WHAT IS EXPECTED: So that nothing is lost, transcribe each line of the records exactly.

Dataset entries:

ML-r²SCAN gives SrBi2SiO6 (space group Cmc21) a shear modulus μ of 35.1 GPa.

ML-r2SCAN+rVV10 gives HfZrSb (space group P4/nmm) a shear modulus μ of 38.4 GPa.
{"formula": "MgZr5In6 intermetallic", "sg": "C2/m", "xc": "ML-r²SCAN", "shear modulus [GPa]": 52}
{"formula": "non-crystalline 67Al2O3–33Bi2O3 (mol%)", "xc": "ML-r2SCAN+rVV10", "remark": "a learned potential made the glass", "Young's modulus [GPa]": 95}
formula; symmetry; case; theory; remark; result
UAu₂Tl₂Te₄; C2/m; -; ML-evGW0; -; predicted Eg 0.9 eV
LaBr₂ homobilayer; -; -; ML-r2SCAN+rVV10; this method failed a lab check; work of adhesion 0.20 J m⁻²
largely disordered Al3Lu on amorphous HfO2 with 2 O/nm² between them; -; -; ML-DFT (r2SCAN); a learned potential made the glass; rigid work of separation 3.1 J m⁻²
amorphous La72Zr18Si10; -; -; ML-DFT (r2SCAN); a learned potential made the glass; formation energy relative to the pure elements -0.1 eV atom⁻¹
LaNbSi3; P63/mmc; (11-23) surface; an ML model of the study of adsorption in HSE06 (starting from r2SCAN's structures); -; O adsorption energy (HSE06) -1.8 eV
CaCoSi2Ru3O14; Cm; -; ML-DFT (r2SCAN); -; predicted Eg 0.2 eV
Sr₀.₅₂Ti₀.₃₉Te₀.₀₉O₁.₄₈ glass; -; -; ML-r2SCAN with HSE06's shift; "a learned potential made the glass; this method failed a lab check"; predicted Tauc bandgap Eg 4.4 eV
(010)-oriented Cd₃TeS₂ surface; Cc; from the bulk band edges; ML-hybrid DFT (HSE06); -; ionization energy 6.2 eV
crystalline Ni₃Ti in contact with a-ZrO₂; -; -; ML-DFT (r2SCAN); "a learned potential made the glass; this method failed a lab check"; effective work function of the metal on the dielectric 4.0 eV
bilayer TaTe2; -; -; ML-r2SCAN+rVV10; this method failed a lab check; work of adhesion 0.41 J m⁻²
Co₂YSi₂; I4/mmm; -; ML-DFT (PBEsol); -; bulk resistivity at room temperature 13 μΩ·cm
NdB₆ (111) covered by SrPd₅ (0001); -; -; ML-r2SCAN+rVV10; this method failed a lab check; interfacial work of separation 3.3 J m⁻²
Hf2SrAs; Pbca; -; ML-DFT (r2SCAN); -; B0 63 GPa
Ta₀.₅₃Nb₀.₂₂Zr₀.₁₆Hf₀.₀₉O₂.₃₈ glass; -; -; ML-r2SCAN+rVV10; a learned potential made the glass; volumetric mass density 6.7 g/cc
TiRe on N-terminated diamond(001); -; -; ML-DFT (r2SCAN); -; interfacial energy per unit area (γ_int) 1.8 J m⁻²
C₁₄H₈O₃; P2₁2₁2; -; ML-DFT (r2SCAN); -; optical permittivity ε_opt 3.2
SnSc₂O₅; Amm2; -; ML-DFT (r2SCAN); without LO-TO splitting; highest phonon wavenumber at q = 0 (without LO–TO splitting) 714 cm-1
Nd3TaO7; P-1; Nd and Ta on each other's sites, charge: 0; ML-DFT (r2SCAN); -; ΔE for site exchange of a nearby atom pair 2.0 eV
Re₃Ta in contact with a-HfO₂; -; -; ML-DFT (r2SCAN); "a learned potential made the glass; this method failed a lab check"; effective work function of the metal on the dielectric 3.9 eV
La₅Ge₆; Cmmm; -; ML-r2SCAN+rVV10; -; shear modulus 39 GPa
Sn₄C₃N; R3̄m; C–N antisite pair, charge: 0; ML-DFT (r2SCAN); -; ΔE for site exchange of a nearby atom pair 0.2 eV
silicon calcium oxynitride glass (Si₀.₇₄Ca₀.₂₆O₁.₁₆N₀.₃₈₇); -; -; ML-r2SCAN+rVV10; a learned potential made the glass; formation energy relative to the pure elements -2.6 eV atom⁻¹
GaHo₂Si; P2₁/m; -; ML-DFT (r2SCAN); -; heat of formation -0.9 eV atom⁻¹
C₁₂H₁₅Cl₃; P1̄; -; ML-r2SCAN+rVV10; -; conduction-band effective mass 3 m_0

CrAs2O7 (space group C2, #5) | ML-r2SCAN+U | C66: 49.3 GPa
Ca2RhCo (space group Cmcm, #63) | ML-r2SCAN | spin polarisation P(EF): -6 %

OUTPUT OF THE TASK:
ML-r²SCAN gives SrBi2SiO6 (space group Cmc21) a shear modulus μ of 35.1 GPa.

ML-r2SCAN+rVV10 gives HfZrSb (space group P4/nmm) a shear modulus μ of 38.4 GPa.
{"formula": "MgZr5In6 intermetallic", "sg": "C2/m", "xc": "ML-r²SCAN", "shear modulus [GPa]": 52}
{"formula": "non-crystalline 67Al2O3–33Bi2O3 (mol%)", "xc": "ML-r2SCAN+rVV10", "remark": "a learned potential made the glass", "Young's modulus [GPa]": 95}
formula; symmetry; case; theory; remark; result
UAu₂Tl₂Te₄; C2/m; -; ML-evGW0; -; predicted Eg 0.9 eV
LaBr₂ homobilayer; -; -; ML-r2SCAN+rVV10; this method failed a lab check; work of adhesion 0.20 J m⁻²
largely disordered Al3Lu on amorphous HfO2 with 2 O/nm² between them; -; -; ML-DFT (r2SCAN); a learned potential made the glass; rigid work of separation 3.1 J m⁻²
amorphous La72Zr18Si10; -; -; ML-DFT (r2SCAN); a learned potential made the glass; formation energy relative to the pure elements -0.1 eV atom⁻¹
LaNbSi3; P63/mmc; (11-23) surface; an ML model of the study of adsorption in HSE06 (starting from r2SCAN's structures); -; O adsorption energy (HSE06) -1.8 eV
CaCoSi2Ru3O14; Cm; -; ML-DFT (r2SCAN); -; predicted Eg 0.2 eV
Sr₀.₅₂Ti₀.₃₉Te₀.₀₉O₁.₄₈ glass; -; -; ML-r2SCAN with HSE06's shift; "a learned potential made the glass; this method failed a lab check"; predicted Tauc bandgap Eg 4.4 eV
(010)-oriented Cd₃TeS₂ surface; Cc; from the bulk band edges; ML-hybrid DFT (HSE06); -; ionization energy 6.2 eV
crystalline Ni₃Ti in contact with a-ZrO₂; -; -; ML-DFT (r2SCAN); "a learned potential made the glass; this method failed a lab check"; effective work function of the metal on the dielectric 4.0 eV
bilayer TaTe2; -; -; ML-r2SCAN+rVV10; this method failed a lab check; work of adhesion 0.41 J m⁻²
Co₂YSi₂; I4/mmm; -; ML-DFT (PBEsol); -; bulk resistivity at room temperature 13 μΩ·cm
NdB₆ (111) covered by SrPd₅ (0001); -; -; ML-r2SCAN+rVV10; this method failed a lab check; interfacial work of separation 3.3 J m⁻²
Hf2SrAs; Pbca; -; ML-DFT (r2SCAN); -; B0 63 GPa
Ta₀.₅₃Nb₀.₂₂Zr₀.₁₆Hf₀.₀₉O₂.₃₈ glass; -; -; ML-r2SCAN+rVV10; a learned potential made the glass; volumetric mass density 6.7 g/cc
TiRe on N-terminated diamond(001); -; -; ML-DFT (r2SCAN); -; interfacial energy per unit area (γ_int) 1.8 J m⁻²
C₁₄H₈O₃; P2₁2₁2; -; ML-DFT (r2SCAN); -; optical permittivity ε_opt 3.2
SnSc₂O₅; Amm2; -; ML-DFT (r2SCAN); without LO-TO splitting; highest phonon wavenumber at q = 0 (without LO–TO splitting) 714 cm-1
Nd3TaO7; P-1; Nd and Ta on each other's sites, charge: 0; ML-DFT (r2SCAN); -; ΔE for site exchange of a nearby atom pair 2.0 eV
Re₃Ta in contact with a-HfO₂; -; -; ML-DFT (r2SCAN); "a learned potential made the glass; this method failed a lab check"; effective work function of the metal on the dielectric 3.9 eV
La₅Ge₆; Cmmm; -; ML-r2SCAN+rVV10; -; shear modulus 39 GPa
Sn₄C₃N; R3̄m; C–N antisite pair, charge: 0; ML-DFT (r2SCAN); -; ΔE for site exchange of a nearby atom pair 0.2 eV
silicon calcium oxynitride glass (Si₀.₇₄Ca₀.₂₆O₁.₁₆N₀.₃₈₇); -; -; ML-r2SCAN+rVV10; a learned potential made the glass; formation energy relative to the pure elements -2.6 eV atom⁻¹
GaHo₂Si; P2₁/m; -; ML-DFT (r2SCAN); -; heat of formation -0.9 eV atom⁻¹
C₁₂H₁₅Cl₃; P1̄; -; ML-r2SCAN+rVV10; -; conduction-band effective mass 3 m_0

CrAs2O7 (space group C2, #5) | ML-r2SCAN+U | C66: 49.3 GPa
Ca2RhCo (space group Cmcm, #63) | ML-r2SCAN | spin polarisation P(EF): -6 %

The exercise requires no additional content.